● What to produce
Of the material below, only the lines from the line containing "mean electron mass: 1.24 m_e" down to the line containing "mean electron mass: 2.00 m_e" belong in the answer, written out exactly.

● Entries shown

***

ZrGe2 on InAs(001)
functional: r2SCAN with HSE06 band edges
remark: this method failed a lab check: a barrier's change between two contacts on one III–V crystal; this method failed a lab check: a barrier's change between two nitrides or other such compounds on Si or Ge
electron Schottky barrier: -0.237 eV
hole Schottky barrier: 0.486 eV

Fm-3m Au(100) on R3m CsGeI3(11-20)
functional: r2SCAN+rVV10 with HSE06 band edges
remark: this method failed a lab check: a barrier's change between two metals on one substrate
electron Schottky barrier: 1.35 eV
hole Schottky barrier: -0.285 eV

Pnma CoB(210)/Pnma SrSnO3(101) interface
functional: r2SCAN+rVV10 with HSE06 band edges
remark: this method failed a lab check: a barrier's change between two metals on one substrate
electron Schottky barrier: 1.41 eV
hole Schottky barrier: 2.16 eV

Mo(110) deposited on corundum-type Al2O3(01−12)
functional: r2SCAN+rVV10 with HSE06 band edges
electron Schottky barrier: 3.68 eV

***

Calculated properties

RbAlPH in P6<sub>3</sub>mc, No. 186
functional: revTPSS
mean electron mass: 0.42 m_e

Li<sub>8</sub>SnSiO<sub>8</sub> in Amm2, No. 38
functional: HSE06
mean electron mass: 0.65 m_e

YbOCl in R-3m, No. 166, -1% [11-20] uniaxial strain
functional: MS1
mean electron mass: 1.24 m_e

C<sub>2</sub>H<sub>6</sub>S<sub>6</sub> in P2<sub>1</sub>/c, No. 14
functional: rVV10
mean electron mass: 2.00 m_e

***

● Reply to the task
mean electron mass: 1.24 m_e

C<sub>2</sub>H<sub>6</sub>S<sub>6</sub> in P2<sub>1</sub>/c, No. 14
functional: rVV10
mean electron mass: 2.00 m_e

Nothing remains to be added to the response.